> [WHAT NEEDS TO BE DONE]
These entries must be printed again exactly as they are.

> [DATA SUPPLIED]
DFT results

Task: estimate the HSE06 result for tetragonal AuMoZr2 [P4/mmm].
Answer: density of states within about 0.2 eV of the Fermi energy 0.524 states/eV per atom and average Fermi velocity 5.714 10⁵ m/s

Q: What does PBEsol give for cubic Ta [Fm-3m]?
A: The density of states within about 0.2 eV of the Fermi energy is 1.200 states/eV per atom and the average Fermi velocity is 5.758 10⁵ m/s.

Q: What does TM give for trigonal Sn2NbS5Se [P3m1] (-1.5% uniaxial strain along [11-20])?
A: The density of states within about 0.2 eV of the Fermi energy is 0.265 states/eV per atom.

Task: estimate the HSE06 result for TiIrRhAl [I-4m2] (on the lattice of TiIrRhGa).
Answer: density of states within about 0.2 eV of the Fermi energy 0.193 states/eV per atom and average Fermi velocity 8.561 10⁵ m/s

Task: estimate the rSCAN result for monoclinic Al2WTi2 [C2/m].
Answer: density of states within about 0.2 eV of the Fermi energy 0.656 states/eV per atom

Task: estimate the r²SCAN result for ScAl2P6 [P6/mmm].
Answer: density of states within about 0.2 eV of the Fermi energy 0.357 states/eV per atom

Task: estimate the GAM result for tetragonal FeRhSr2Si2 [P-4m2].
Answer: density of states within about 0.2 eV of the Fermi energy 0.717 states/eV per atom

Task: estimate the SCAN result for tetragonal Ti2YLaO6 [P4/mmm] (on the lattice of LaYSc2O6).
Answer: density of states within about 0.2 eV of the Fermi energy 0.479 states/eV per atom

Task: estimate the WC result for D0a Pt3Nb (-0.5% biaxial strain in the (100) plane).
Answer: density of states within about 0.2 eV of the Fermi energy 0.601 states/eV per atom

Task: estimate the LDA result for tetragonal RhCu4 [I4/m].
Answer: density of states within about 0.2 eV of the Fermi energy 0.500 states/eV per atom

Task: estimate the r²SCAN result for monoclinic Cr3Mo2C2 [C2/m] (-1.2% uniaxial strain along [100]) (remark: doubtful: the average over energy may be far from the value at the Fermi level itself, and can even change the other way).
Answer: density of states within about 0.2 eV of the Fermi energy 0.683 states/eV per atom

Task: estimate the r2SCAN+D3(BJ) result for hexagonal CaAs [P6_3/mmc] (started as NiAs type).
Answer: density of states within about 0.2 eV of the Fermi energy 0.754 states/eV per atom and average Fermi velocity 4.700 10⁵ m/s

Task: estimate the PBEsol result for monoclinic Cu3AuPd [C2/c].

> [RESULT FOR THIS EXERCISE]
DFT results

Task: estimate the HSE06 result for tetragonal AuMoZr2 [P4/mmm].
Answer: density of states within about 0.2 eV of the Fermi energy 0.524 states/eV per atom and average Fermi velocity 5.714 10⁵ m/s

Q: What does PBEsol give for cubic Ta [Fm-3m]?
A: The density of states within about 0.2 eV of the Fermi energy is 1.200 states/eV per atom and the average Fermi velocity is 5.758 10⁵ m/s.

Q: What does TM give for trigonal Sn2NbS5Se [P3m1] (-1.5% uniaxial strain along [11-20])?
A: The density of states within about 0.2 eV of the Fermi energy is 0.265 states/eV per atom.

Task: estimate the HSE06 result for TiIrRhAl [I-4m2] (on the lattice of TiIrRhGa).
Answer: density of states within about 0.2 eV of the Fermi energy 0.193 states/eV per atom and average Fermi velocity 8.561 10⁵ m/s

Task: estimate the rSCAN result for monoclinic Al2WTi2 [C2/m].
Answer: density of states within about 0.2 eV of the Fermi energy 0.656 states/eV per atom

Task: estimate the r²SCAN result for ScAl2P6 [P6/mmm].
Answer: density of states within about 0.2 eV of the Fermi energy 0.357 states/eV per atom

Task: estimate the GAM result for tetragonal FeRhSr2Si2 [P-4m2].
Answer: density of states within about 0.2 eV of the Fermi energy 0.717 states/eV per atom

Task: estimate the SCAN result for tetragonal Ti2YLaO6 [P4/mmm] (on the lattice of LaYSc2O6).
Answer: density of states within about 0.2 eV of the Fermi energy 0.479 states/eV per atom

Task: estimate the WC result for D0a Pt3Nb (-0.5% biaxial strain in the (100) plane).
Answer: density of states within about 0.2 eV of the Fermi energy 0.601 states/eV per atom

Task: estimate the LDA result for tetragonal RhCu4 [I4/m].
Answer: density of states within about 0.2 eV of the Fermi energy 0.500 states/eV per atom

Task: estimate the r²SCAN result for monoclinic Cr3Mo2C2 [C2/m] (-1.2% uniaxial strain along [100]) (remark: doubtful: the average over energy may be far from the value at the Fermi level itself, and can even change the other way).
Answer: density of states within about 0.2 eV of the Fermi energy 0.683 states/eV per atom

Task: estimate the r2SCAN+D3(BJ) result for hexagonal CaAs [P6_3/mmc] (started as NiAs type).
Answer: density of states within about 0.2 eV of the Fermi energy 0.754 states/eV per atom and average Fermi velocity 4.700 10⁵ m/s

Task: estimate the PBEsol result for monoclinic Cu3AuPd [C2/c].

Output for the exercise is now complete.